EXERCISE OBJECTIVE → Your answer should be the lines below from the one with "neutral Mg antisite" to the one with "Li interstitial, 28-atom", both included, given again exactly and with nothing added.

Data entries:
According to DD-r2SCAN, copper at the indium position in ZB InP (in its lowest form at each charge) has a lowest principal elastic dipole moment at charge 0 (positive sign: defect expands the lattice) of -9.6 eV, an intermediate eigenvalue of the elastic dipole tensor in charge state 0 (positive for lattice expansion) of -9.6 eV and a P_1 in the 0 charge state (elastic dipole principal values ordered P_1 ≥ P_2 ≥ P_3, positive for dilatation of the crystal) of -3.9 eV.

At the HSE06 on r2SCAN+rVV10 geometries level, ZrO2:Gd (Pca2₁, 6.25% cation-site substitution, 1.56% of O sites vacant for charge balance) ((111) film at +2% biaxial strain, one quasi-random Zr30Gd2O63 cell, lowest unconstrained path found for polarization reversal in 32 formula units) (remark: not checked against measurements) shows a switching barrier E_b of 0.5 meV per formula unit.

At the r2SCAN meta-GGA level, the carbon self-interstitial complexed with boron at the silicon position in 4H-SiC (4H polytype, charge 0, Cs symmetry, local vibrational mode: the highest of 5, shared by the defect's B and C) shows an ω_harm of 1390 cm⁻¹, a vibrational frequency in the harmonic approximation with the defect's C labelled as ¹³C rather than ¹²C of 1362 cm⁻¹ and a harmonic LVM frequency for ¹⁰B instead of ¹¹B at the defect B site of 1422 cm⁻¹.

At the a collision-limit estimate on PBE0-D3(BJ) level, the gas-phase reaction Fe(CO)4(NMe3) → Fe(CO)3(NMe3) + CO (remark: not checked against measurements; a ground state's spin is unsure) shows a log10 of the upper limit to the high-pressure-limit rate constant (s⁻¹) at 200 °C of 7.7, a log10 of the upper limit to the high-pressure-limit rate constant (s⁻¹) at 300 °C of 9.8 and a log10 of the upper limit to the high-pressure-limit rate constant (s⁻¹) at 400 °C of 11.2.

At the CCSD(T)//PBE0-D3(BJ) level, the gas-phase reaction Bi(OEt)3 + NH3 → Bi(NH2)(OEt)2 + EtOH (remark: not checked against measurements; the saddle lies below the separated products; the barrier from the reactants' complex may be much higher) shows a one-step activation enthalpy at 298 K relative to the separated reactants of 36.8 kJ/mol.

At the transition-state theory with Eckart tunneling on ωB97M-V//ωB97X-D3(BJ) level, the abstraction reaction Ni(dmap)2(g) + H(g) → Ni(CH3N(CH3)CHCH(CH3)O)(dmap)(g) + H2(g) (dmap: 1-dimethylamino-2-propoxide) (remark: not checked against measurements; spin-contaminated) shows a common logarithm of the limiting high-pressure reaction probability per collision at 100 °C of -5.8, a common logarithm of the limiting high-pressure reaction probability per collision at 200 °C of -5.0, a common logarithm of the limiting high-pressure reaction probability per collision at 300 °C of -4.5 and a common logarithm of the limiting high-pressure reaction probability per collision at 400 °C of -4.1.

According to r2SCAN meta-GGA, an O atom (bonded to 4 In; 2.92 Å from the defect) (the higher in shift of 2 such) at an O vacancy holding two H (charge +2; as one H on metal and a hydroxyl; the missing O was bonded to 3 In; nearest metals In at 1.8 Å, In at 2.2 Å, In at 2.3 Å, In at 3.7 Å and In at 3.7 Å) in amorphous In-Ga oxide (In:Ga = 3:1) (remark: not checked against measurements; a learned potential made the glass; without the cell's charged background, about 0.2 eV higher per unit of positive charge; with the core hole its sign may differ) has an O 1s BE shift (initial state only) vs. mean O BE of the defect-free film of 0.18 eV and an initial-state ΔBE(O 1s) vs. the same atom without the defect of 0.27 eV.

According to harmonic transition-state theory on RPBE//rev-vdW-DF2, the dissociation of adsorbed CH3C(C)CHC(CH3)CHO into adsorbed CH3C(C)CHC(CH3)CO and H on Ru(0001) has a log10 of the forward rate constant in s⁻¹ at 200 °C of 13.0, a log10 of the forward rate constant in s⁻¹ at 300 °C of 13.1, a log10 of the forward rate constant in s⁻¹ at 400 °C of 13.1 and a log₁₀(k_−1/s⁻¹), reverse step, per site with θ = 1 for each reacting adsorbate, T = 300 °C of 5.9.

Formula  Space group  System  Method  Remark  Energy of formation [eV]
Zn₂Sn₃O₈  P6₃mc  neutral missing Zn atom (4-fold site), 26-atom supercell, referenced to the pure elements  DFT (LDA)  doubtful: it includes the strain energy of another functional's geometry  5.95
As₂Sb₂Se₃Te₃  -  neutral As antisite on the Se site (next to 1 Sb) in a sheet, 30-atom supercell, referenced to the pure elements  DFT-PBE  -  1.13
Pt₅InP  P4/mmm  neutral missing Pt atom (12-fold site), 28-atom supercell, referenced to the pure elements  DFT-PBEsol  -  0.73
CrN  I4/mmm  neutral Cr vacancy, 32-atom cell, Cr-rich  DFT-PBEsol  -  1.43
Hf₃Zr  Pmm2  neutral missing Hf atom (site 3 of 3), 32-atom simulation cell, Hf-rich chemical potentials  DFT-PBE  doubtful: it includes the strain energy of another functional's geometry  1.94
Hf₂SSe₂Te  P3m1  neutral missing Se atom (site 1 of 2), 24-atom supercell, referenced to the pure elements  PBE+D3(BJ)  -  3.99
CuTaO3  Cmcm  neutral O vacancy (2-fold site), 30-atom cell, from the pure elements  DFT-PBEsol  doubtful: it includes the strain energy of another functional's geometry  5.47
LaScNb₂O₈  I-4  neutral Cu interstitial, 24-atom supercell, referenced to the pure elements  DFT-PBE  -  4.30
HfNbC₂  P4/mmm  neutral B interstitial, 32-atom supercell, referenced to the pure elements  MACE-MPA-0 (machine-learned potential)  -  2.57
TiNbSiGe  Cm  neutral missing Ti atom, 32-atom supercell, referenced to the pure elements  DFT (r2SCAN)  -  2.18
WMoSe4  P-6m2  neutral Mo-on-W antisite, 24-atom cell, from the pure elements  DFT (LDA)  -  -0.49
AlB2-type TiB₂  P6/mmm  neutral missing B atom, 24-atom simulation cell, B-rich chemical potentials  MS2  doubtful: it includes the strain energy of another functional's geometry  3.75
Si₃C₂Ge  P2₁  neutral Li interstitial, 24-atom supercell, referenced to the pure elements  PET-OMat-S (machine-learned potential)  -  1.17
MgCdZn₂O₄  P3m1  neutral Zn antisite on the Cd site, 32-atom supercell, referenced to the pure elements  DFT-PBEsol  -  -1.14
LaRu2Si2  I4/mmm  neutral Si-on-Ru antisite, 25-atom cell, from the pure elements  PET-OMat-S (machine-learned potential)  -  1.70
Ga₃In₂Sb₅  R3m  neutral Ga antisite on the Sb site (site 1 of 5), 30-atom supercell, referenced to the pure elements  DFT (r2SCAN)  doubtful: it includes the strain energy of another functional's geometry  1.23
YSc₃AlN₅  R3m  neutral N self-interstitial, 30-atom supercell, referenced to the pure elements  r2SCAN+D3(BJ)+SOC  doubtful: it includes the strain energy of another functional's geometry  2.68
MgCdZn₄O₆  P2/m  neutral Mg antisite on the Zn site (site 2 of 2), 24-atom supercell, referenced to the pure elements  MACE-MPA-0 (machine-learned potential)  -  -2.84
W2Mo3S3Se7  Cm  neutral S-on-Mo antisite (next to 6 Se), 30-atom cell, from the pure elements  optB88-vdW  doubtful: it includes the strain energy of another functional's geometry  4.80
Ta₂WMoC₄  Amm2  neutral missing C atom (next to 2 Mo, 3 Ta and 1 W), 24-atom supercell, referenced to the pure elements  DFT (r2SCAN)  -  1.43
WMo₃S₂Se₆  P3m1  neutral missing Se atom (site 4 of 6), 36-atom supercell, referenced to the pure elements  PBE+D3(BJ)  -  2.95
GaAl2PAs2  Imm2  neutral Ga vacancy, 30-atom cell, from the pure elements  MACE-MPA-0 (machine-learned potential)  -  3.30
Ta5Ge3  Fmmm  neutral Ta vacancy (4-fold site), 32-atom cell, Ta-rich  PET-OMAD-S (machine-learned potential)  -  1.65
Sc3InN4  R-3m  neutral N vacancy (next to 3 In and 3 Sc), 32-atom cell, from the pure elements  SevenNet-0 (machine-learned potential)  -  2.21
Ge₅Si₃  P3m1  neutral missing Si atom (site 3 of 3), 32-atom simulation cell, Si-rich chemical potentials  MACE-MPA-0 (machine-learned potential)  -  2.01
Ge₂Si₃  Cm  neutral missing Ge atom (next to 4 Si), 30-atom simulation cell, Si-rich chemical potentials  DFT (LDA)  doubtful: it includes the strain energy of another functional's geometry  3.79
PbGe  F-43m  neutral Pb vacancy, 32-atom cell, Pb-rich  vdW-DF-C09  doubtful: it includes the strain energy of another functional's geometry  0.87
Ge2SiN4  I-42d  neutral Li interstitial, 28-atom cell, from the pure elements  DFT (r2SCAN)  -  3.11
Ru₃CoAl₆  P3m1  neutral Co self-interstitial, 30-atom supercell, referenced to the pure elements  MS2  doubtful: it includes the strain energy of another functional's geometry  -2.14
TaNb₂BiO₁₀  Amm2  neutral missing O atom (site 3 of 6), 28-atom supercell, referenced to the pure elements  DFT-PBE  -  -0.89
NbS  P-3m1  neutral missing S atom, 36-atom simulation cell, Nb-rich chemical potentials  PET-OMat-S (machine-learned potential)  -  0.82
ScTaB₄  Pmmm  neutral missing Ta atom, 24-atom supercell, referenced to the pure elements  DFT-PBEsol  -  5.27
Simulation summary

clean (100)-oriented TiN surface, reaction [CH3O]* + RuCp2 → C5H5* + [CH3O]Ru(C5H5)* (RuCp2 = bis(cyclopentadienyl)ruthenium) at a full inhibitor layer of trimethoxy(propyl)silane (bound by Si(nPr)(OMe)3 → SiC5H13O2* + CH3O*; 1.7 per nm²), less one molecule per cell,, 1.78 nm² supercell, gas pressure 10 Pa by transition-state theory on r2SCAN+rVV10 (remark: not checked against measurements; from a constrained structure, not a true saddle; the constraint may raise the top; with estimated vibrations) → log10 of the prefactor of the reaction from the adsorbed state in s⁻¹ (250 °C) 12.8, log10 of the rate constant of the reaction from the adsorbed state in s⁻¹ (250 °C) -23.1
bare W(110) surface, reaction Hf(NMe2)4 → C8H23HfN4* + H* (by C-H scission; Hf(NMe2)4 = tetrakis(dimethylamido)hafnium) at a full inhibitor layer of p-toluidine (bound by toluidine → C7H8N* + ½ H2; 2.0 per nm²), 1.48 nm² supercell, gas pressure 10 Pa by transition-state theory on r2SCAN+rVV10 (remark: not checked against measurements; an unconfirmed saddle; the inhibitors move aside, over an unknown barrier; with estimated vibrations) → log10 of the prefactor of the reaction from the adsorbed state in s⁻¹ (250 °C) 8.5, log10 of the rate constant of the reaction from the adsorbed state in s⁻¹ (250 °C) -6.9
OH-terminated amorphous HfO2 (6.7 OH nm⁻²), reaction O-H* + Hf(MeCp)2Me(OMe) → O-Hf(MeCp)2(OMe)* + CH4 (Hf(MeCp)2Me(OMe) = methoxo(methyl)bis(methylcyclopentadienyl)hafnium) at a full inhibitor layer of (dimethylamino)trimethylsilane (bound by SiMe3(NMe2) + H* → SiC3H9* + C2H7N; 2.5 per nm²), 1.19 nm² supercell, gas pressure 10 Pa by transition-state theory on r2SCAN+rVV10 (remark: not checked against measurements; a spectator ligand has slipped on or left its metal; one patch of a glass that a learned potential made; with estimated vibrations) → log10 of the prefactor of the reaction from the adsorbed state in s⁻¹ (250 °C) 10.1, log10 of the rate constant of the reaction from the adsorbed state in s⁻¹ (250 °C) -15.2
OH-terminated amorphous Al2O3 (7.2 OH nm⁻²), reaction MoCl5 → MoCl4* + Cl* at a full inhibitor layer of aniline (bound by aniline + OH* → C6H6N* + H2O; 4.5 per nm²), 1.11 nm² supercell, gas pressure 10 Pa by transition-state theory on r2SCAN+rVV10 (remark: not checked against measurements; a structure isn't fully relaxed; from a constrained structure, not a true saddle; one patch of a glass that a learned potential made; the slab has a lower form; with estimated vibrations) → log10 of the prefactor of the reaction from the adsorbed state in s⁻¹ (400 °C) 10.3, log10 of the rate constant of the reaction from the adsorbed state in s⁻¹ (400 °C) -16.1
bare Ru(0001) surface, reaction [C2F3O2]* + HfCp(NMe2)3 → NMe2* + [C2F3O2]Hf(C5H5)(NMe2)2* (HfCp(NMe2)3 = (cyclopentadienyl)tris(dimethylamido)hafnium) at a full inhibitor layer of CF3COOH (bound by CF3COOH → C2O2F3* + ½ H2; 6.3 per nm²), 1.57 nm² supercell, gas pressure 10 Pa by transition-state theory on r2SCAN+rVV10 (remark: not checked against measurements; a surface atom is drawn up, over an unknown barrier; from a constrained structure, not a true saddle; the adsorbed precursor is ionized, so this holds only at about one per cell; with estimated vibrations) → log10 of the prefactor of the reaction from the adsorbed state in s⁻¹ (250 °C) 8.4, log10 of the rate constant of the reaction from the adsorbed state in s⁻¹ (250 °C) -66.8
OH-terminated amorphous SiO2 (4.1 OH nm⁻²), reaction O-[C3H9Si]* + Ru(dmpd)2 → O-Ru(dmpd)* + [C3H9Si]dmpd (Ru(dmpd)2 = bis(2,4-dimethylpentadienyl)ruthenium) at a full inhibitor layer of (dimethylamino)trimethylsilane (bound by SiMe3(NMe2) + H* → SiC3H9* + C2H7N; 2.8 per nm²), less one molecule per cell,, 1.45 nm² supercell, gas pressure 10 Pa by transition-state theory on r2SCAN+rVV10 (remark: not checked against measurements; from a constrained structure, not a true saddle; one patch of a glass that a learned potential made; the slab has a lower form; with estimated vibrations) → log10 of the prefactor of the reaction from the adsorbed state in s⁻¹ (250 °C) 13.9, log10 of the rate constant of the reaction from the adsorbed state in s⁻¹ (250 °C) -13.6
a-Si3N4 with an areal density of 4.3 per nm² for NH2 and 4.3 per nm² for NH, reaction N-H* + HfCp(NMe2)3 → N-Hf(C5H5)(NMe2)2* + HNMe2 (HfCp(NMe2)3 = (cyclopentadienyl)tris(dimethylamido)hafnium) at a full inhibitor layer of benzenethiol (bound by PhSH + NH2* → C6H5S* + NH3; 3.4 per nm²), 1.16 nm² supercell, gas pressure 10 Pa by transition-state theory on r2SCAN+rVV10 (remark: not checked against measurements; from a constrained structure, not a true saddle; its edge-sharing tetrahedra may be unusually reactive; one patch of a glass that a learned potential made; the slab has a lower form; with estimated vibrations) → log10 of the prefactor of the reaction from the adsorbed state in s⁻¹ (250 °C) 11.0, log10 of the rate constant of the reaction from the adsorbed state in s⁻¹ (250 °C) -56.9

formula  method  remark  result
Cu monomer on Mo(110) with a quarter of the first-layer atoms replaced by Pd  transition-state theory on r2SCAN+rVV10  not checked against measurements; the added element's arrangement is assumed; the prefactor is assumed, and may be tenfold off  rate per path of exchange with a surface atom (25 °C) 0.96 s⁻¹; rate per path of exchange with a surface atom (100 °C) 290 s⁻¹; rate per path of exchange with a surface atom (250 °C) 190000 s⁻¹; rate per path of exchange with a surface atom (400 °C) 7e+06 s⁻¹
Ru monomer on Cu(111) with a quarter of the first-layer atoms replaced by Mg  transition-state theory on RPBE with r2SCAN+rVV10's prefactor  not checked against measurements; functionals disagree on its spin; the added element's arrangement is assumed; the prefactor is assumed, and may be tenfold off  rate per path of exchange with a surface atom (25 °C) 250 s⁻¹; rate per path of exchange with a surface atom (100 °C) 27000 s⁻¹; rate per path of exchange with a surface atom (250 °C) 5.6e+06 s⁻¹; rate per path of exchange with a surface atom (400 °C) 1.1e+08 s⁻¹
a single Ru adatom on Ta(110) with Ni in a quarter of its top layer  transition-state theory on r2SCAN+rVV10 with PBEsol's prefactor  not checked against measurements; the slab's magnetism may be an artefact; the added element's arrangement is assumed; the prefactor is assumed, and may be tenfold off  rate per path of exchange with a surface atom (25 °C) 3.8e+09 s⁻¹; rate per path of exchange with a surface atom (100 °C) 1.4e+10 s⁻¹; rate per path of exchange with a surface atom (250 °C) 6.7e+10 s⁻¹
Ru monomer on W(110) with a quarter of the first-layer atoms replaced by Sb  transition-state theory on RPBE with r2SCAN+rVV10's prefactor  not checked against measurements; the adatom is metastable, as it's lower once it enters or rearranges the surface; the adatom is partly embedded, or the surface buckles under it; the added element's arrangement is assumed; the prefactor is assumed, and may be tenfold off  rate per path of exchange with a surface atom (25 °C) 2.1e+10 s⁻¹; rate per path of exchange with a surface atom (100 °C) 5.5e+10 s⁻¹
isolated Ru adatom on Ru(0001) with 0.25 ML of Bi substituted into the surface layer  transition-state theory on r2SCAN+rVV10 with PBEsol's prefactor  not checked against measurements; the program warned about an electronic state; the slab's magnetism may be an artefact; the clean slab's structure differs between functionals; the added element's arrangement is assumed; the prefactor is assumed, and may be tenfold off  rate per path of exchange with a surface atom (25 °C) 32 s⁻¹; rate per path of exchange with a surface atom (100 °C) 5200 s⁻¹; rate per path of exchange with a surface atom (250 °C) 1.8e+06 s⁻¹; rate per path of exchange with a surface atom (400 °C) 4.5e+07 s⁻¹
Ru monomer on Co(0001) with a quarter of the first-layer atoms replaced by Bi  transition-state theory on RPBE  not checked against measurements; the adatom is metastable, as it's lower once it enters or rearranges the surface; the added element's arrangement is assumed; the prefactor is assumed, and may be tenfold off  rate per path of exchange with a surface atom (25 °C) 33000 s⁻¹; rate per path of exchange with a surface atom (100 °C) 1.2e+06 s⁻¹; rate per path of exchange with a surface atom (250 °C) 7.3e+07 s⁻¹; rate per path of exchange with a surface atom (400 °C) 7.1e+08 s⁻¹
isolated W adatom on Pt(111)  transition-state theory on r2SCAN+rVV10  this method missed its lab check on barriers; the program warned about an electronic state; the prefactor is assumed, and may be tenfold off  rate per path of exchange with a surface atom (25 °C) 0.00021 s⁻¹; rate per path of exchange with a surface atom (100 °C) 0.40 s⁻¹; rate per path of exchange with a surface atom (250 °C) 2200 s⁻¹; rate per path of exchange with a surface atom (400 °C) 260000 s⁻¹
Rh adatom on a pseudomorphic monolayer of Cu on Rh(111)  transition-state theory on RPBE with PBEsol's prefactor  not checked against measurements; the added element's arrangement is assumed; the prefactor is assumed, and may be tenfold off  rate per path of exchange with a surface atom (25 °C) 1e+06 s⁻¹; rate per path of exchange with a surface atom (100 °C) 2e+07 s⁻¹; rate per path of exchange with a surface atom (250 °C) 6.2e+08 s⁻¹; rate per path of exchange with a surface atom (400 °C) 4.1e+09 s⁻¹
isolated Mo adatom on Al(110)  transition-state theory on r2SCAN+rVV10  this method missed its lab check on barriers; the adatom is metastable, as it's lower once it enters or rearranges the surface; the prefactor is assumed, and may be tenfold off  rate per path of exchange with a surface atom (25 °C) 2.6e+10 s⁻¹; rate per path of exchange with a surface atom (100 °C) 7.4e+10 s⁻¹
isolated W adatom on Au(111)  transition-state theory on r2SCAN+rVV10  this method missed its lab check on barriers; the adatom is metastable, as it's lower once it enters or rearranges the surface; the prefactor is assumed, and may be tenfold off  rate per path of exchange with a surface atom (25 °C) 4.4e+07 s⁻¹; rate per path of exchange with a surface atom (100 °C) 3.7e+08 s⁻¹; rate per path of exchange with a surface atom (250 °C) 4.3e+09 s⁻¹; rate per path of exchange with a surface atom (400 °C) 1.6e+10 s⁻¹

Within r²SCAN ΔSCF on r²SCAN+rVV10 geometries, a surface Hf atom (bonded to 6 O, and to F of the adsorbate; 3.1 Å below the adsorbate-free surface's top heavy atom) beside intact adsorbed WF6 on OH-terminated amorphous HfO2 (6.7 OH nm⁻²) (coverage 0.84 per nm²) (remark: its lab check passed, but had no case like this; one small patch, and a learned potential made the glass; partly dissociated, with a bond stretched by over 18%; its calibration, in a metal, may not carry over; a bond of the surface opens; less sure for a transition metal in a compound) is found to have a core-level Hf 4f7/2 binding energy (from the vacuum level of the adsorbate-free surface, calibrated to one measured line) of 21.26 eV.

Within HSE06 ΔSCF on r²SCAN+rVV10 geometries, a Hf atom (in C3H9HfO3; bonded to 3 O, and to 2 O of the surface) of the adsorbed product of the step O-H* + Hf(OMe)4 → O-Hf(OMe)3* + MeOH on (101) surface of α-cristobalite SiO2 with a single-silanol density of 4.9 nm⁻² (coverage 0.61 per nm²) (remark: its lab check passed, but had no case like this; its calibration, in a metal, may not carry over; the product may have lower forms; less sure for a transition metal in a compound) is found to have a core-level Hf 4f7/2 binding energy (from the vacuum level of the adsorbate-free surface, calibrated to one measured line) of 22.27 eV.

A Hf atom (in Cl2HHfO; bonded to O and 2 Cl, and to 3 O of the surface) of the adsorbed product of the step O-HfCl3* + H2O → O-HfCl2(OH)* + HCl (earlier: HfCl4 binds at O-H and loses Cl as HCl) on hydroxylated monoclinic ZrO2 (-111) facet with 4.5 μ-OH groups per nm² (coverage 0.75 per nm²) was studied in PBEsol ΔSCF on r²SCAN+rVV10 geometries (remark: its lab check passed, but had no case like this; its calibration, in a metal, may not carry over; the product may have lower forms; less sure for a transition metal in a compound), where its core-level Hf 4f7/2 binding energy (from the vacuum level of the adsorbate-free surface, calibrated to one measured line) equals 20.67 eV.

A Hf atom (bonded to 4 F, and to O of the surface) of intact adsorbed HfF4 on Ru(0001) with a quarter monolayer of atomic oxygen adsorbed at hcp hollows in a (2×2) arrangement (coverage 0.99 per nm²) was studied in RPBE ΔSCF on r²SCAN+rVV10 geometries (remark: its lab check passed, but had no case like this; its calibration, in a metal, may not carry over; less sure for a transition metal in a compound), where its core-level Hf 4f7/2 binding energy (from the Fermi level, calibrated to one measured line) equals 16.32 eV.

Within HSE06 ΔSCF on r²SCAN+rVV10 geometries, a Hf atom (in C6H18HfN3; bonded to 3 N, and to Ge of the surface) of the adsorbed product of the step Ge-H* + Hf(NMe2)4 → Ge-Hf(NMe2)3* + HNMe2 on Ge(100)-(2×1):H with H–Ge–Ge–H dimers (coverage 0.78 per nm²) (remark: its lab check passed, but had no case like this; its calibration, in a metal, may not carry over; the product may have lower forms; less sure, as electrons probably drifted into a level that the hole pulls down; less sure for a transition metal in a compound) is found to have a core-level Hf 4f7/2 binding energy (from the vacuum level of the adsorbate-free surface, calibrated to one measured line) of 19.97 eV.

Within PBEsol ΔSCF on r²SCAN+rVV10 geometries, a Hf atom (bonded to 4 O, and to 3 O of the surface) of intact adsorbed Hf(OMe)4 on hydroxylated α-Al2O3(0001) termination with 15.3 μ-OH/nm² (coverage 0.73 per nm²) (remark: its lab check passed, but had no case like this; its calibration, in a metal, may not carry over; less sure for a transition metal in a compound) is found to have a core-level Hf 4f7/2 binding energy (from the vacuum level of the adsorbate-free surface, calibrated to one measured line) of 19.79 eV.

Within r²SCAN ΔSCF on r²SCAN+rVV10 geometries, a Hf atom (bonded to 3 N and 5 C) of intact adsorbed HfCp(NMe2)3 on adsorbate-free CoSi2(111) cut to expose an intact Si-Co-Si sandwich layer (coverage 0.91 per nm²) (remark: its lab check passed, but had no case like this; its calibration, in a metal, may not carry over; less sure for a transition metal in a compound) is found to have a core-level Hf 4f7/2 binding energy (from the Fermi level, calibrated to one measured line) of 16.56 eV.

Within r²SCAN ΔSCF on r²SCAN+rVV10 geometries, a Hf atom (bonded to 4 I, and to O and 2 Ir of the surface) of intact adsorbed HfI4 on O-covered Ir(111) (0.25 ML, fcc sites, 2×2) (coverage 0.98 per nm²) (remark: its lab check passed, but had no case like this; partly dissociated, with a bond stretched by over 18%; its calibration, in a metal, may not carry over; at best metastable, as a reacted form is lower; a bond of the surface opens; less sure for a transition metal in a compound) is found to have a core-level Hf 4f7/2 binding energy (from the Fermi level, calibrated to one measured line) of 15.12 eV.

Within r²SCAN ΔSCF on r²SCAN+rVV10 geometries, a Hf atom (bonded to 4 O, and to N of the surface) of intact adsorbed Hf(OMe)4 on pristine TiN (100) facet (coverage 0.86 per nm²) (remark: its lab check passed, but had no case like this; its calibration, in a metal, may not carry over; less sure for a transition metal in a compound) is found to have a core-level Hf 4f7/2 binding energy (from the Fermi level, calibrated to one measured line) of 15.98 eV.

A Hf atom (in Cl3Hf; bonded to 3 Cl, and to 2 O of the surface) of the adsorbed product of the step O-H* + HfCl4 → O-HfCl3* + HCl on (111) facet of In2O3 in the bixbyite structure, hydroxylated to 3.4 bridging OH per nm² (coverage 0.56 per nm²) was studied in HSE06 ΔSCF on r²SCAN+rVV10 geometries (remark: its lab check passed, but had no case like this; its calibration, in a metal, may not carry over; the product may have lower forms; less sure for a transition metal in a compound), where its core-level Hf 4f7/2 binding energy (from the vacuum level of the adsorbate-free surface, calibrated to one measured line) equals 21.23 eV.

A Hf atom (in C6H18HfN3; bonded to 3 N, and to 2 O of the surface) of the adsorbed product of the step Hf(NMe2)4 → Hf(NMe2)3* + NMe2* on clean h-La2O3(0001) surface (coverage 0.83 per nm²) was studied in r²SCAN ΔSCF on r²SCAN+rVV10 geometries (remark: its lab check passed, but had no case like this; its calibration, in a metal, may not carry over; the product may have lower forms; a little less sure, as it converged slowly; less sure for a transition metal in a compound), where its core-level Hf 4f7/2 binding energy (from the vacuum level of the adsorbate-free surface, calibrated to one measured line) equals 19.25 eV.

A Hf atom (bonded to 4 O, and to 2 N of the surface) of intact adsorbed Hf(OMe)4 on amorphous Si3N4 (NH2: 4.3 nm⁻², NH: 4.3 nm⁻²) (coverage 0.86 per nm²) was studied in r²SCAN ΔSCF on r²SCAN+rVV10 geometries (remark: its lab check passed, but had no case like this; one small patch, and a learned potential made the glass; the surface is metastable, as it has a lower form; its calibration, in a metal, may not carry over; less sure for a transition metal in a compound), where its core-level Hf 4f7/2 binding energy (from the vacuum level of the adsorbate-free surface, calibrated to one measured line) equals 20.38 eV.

RESPONSE AREA →
MgCdZn₄O₆  P2/m  neutral Mg antisite on the Zn site (site 2 of 2), 24-atom supercell, referenced to the pure elements  MACE-MPA-0 (machine-learned potential)  -  -2.84
W2Mo3S3Se7  Cm  neutral S-on-Mo antisite (next to 6 Se), 30-atom cell, from the pure elements  optB88-vdW  doubtful: it includes the strain energy of another functional's geometry  4.80
Ta₂WMoC₄  Amm2  neutral missing C atom (next to 2 Mo, 3 Ta and 1 W), 24-atom supercell, referenced to the pure elements  DFT (r2SCAN)  -  1.43
WMo₃S₂Se₆  P3m1  neutral missing Se atom (site 4 of 6), 36-atom supercell, referenced to the pure elements  PBE+D3(BJ)  -  2.95
GaAl2PAs2  Imm2  neutral Ga vacancy, 30-atom cell, from the pure elements  MACE-MPA-0 (machine-learned potential)  -  3.30
Ta5Ge3  Fmmm  neutral Ta vacancy (4-fold site), 32-atom cell, Ta-rich  PET-OMAD-S (machine-learned potential)  -  1.65
Sc3InN4  R-3m  neutral N vacancy (next to 3 In and 3 Sc), 32-atom cell, from the pure elements  SevenNet-0 (machine-learned potential)  -  2.21
Ge₅Si₃  P3m1  neutral missing Si atom (site 3 of 3), 32-atom simulation cell, Si-rich chemical potentials  MACE-MPA-0 (machine-learned potential)  -  2.01
Ge₂Si₃  Cm  neutral missing Ge atom (next to 4 Si), 30-atom simulation cell, Si-rich chemical potentials  DFT (LDA)  doubtful: it includes the strain energy of another functional's geometry  3.79
PbGe  F-43m  neutral Pb vacancy, 32-atom cell, Pb-rich  vdW-DF-C09  doubtful: it includes the strain energy of another functional's geometry  0.87
Ge2SiN4  I-42d  neutral Li interstitial, 28-atom cell, from the pure elements  DFT (r2SCAN)  -  3.11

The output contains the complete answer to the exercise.